▸ REQUIREMENT: From the records below, output exactly the lines running from the line containing "- Cs₂SrZnCl₆ (Fm3̄m): r2SCAN+SOC" through the line containing "- TlCaSbI₆ (P312): r2SCAN+SOC", and no others.

▸ DATA EXTRACT:
Simulation summary

- Sc₃SeBr₇ (P3m1): r2SCAN+SOC valence-band spin splitting 30 meV, linear spin-splitting coefficient for holes 0.28 eV Å, SOC-induced conduction-band spin splitting 0.00 meV
- C12H4F4I2N2 (P-1): r2SCAN+SOC valence-band spin splitting 0.00 meV, linear spin-splitting coefficient for holes 0.00 eV Å, SOC-induced conduction-band spin splitting 0.00 meV, spin-splitting coefficient αCB 0.00 eV Å
- Ra₂PCl (R3̄m): r2SCAN+SOC valence-band spin splitting 0.00 meV, linear spin-splitting coefficient for holes 0.00 eV Å, SOC-induced conduction-band spin splitting 0.00 meV, spin-splitting coefficient αCB 0.00 eV Å
- PtSO4 (Ibam): r2SCAN+SOC valence-band spin splitting 0.00 meV, linear spin-splitting coefficient for holes 0.00 eV Å, SOC-induced conduction-band spin splitting 0.00 meV, spin-splitting coefficient αCB 0.00 eV Å
- K₅AtCl₄ (R3̄m): r2SCAN+SOC valence-band spin splitting 0.00 meV, linear spin-splitting coefficient for holes 0.00 eV Å, SOC-induced conduction-band spin splitting 0.00 meV, spin-splitting coefficient αCB 0.00 eV Å
- C₁₂H₉ClN₂S (P1̄): r2SCAN+SOC valence-band spin splitting 0.00 meV, linear spin-splitting coefficient for holes 0.00 eV Å, SOC-induced conduction-band spin splitting 0.00 meV, spin-splitting coefficient αCB 0.00 eV Å
- RbBiBe₂F₈ (R32): r2SCAN+SOC valence-band spin splitting 0.00 meV, SOC-induced conduction-band spin splitting 15 meV, spin-splitting coefficient αCB 0.06 eV Å
- Ba₄AlNbO₈ (Cmmm): r2SCAN+SOC valence-band spin splitting 0.00 meV, linear spin-splitting coefficient for holes 0.00 eV Å, SOC-induced conduction-band spin splitting 0.00 meV, spin-splitting coefficient αCB 0.00 eV Å
- SrHfSi₂O₇ (P2₁/c): r2SCAN+SOC valence-band spin splitting 0.00 meV, linear spin-splitting coefficient for holes 0.00 eV Å, SOC-induced conduction-band spin splitting 0.00 meV, spin-splitting coefficient αCB 0.00 eV Å
- C12H19N3O4 (Pc): r2SCAN+SOC valence-band spin splitting 0.00 meV, SOC-induced conduction-band spin splitting 0.00 meV
- LiGa(SeO₄)₂ (C2/m): r2SCAN+SOC valence-band spin splitting 0.00 meV, linear spin-splitting coefficient for holes 0.00 eV Å, SOC-induced conduction-band spin splitting 0.00 meV, spin-splitting coefficient αCB 0.00 eV Å
- Cs₂SrZnCl₆ (Fm3̄m): r2SCAN+SOC valence-band spin splitting 0.00 meV, linear spin-splitting coefficient for holes 0.00 eV Å, SOC-induced conduction-band spin splitting 0.00 meV, spin-splitting coefficient αCB 0.00 eV Å
- K3TaF8 (P63mc): r2SCAN+SOC valence-band spin splitting 0.00 meV, SOC-induced conduction-band spin splitting 0.00 meV
- TlCaSbI₆ (P312): r2SCAN+SOC valence-band spin splitting 210 meV, linear spin-splitting coefficient for holes 0.83 eV Å, SOC-induced conduction-band spin splitting 16 meV, spin-splitting coefficient αCB 0.46 eV Å
- SrLaO₂I (Cmcm): r2SCAN+SOC valence-band spin splitting 0.00 meV, linear spin-splitting coefficient for holes 0.00 eV Å, SOC-induced conduction-band spin splitting 0.00 meV, spin-splitting coefficient αCB 0.00 eV Å
- Ra₂OIF (C2/m): r2SCAN+SOC valence-band spin splitting 0.00 meV, linear spin-splitting coefficient for holes 0.00 eV Å, SOC-induced conduction-band spin splitting 0.00 meV, spin-splitting coefficient αCB 0.00 eV Å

▸ WORKED SOLUTION:
- Cs₂SrZnCl₆ (Fm3̄m): r2SCAN+SOC valence-band spin splitting 0.00 meV, linear spin-splitting coefficient for holes 0.00 eV Å, SOC-induced conduction-band spin splitting 0.00 meV, spin-splitting coefficient αCB 0.00 eV Å
- K3TaF8 (P63mc): r2SCAN+SOC valence-band spin splitting 0.00 meV, SOC-induced conduction-band spin splitting 0.00 meV
- TlCaSbI₆ (P312): r2SCAN+SOC valence-band spin splitting 210 meV, linear spin-splitting coefficient for holes 0.83 eV Å, SOC-induced conduction-band spin splitting 16 meV, spin-splitting coefficient αCB 0.46 eV Å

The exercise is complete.